§ What is needed: Please give a word-for-word repeat of the line containing "(Fermi level in" and all lines that come after it in the entries below, ending at the last line.

§ Data provided:
◇ ◇ ◇ ◇
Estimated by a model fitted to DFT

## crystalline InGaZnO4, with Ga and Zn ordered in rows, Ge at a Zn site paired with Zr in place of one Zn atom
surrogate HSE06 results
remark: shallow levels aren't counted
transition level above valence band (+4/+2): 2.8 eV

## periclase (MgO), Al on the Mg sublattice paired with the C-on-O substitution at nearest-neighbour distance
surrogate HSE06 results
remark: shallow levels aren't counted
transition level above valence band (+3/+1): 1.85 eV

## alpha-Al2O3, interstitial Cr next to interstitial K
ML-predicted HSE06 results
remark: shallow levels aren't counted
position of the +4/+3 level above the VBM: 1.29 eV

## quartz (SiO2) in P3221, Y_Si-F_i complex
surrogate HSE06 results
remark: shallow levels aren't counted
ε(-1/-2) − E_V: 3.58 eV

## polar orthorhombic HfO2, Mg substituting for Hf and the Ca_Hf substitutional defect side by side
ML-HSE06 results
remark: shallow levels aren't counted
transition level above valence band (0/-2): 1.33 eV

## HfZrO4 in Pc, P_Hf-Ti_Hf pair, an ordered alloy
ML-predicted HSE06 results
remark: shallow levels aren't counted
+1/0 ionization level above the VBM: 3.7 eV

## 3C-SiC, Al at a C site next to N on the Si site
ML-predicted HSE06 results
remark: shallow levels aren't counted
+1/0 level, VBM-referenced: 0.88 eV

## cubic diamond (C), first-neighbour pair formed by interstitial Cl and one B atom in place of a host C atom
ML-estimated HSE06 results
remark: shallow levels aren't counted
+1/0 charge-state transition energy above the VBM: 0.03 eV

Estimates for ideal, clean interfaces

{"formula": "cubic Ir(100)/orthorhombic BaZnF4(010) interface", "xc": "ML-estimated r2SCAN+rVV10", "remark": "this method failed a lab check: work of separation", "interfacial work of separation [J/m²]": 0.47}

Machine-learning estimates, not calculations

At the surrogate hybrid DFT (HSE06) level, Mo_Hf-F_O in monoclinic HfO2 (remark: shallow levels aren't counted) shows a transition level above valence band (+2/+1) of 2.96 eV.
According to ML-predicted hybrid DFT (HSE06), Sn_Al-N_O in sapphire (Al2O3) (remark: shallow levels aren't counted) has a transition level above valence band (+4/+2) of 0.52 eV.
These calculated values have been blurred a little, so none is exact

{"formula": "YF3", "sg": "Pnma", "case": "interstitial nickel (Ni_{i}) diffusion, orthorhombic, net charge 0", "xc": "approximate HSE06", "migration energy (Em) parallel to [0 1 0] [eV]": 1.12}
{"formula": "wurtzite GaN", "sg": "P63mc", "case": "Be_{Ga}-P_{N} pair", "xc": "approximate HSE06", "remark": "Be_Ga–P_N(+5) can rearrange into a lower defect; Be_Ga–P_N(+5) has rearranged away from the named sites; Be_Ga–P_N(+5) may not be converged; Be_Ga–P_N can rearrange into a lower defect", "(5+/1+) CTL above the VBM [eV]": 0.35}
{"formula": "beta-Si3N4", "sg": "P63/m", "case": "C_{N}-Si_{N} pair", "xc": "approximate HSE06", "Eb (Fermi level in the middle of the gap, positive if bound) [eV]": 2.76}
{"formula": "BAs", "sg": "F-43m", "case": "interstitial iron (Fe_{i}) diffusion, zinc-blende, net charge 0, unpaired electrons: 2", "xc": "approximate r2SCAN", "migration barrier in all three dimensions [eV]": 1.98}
◇ ◇ ◇ ◇
§ Response area:
{"formula": "beta-Si3N4", "sg": "P63/m", "case": "C_{N}-Si_{N} pair", "xc": "approximate HSE06", "Eb (Fermi level in the middle of the gap, positive if bound) [eV]": 2.76}
{"formula": "BAs", "sg": "F-43m", "case": "interstitial iron (Fe_{i}) diffusion, zinc-blende, net charge 0, unpaired electrons: 2", "xc": "approximate r2SCAN", "migration barrier in all three dimensions [eV]": 1.98}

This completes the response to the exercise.